▶ _EXERCISE GOAL_:
Begin with the first line of the entries below and reproduce each line exactly, ending with the line that holds "In₀.₅Al₀.₅As) 0.4 eV |".

▶ _GIVEN DATA_:
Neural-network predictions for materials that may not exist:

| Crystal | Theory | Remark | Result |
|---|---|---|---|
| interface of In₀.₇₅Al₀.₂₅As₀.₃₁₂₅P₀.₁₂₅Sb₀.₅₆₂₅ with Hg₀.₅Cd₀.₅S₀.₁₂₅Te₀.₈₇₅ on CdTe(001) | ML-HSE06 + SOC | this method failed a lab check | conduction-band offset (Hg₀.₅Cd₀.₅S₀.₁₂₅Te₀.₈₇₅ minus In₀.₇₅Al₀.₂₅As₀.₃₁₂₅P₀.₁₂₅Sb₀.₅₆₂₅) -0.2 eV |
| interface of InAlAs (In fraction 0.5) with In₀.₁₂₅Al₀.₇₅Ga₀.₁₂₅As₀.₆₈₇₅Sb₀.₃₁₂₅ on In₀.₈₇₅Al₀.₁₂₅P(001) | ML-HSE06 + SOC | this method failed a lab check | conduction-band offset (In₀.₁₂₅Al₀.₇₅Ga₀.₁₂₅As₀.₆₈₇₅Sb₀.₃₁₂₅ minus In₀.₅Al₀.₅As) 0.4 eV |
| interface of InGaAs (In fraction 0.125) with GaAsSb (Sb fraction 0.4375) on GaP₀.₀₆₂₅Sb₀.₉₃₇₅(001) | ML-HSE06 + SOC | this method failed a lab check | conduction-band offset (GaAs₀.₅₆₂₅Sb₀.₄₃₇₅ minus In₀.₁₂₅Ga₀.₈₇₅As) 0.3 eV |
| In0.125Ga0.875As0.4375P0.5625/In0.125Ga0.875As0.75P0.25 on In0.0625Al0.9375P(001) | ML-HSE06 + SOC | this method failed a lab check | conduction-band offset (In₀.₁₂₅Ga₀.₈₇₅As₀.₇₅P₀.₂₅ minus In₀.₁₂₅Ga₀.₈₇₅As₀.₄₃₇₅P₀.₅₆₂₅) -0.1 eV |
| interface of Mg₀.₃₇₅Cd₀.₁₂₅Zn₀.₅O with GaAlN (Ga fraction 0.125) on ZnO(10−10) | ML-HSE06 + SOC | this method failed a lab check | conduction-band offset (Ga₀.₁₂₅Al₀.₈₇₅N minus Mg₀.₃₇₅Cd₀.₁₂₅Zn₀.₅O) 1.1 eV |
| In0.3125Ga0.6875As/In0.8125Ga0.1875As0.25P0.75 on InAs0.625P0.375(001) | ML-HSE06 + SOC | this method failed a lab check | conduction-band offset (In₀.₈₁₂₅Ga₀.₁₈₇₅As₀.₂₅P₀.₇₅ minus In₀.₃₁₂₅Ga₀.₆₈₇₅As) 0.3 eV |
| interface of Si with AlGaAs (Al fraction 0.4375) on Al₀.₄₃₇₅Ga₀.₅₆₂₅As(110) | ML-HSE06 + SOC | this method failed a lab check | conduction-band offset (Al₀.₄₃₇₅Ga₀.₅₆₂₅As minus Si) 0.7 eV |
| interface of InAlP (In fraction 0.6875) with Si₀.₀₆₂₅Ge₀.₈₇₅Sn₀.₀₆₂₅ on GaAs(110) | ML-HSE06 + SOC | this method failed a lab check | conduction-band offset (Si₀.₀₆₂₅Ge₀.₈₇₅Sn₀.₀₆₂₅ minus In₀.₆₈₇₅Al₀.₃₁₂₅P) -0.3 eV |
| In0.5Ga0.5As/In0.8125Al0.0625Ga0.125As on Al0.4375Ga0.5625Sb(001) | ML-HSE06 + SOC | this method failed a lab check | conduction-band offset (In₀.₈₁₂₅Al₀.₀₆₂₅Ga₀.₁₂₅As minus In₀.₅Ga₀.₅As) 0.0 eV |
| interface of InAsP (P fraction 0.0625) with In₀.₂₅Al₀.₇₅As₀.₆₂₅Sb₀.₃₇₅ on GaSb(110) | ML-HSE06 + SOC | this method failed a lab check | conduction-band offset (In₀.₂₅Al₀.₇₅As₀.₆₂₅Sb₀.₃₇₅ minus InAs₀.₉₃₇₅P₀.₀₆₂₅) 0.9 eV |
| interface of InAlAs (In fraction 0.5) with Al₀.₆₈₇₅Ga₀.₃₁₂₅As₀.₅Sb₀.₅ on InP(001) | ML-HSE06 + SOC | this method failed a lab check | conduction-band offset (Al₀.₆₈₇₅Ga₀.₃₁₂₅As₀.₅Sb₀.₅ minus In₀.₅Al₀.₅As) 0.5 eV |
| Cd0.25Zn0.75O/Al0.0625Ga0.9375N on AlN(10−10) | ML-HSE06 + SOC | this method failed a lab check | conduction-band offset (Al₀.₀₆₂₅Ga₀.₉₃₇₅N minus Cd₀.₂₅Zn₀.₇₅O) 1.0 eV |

▶ _EXERCISE ANSWER_:
Neural-network predictions for materials that may not exist:

| Crystal | Theory | Remark | Result |
|---|---|---|---|
| interface of In₀.₇₅Al₀.₂₅As₀.₃₁₂₅P₀.₁₂₅Sb₀.₅₆₂₅ with Hg₀.₅Cd₀.₅S₀.₁₂₅Te₀.₈₇₅ on CdTe(001) | ML-HSE06 + SOC | this method failed a lab check | conduction-band offset (Hg₀.₅Cd₀.₅S₀.₁₂₅Te₀.₈₇₅ minus In₀.₇₅Al₀.₂₅As₀.₃₁₂₅P₀.₁₂₅Sb₀.₅₆₂₅) -0.2 eV |
| interface of InAlAs (In fraction 0.5) with In₀.₁₂₅Al₀.₇₅Ga₀.₁₂₅As₀.₆₈₇₅Sb₀.₃₁₂₅ on In₀.₈₇₅Al₀.₁₂₅P(001) | ML-HSE06 + SOC | this method failed a lab check | conduction-band offset (In₀.₁₂₅Al₀.₇₅Ga₀.₁₂₅As₀.₆₈₇₅Sb₀.₃₁₂₅ minus In₀.₅Al₀.₅As) 0.4 eV |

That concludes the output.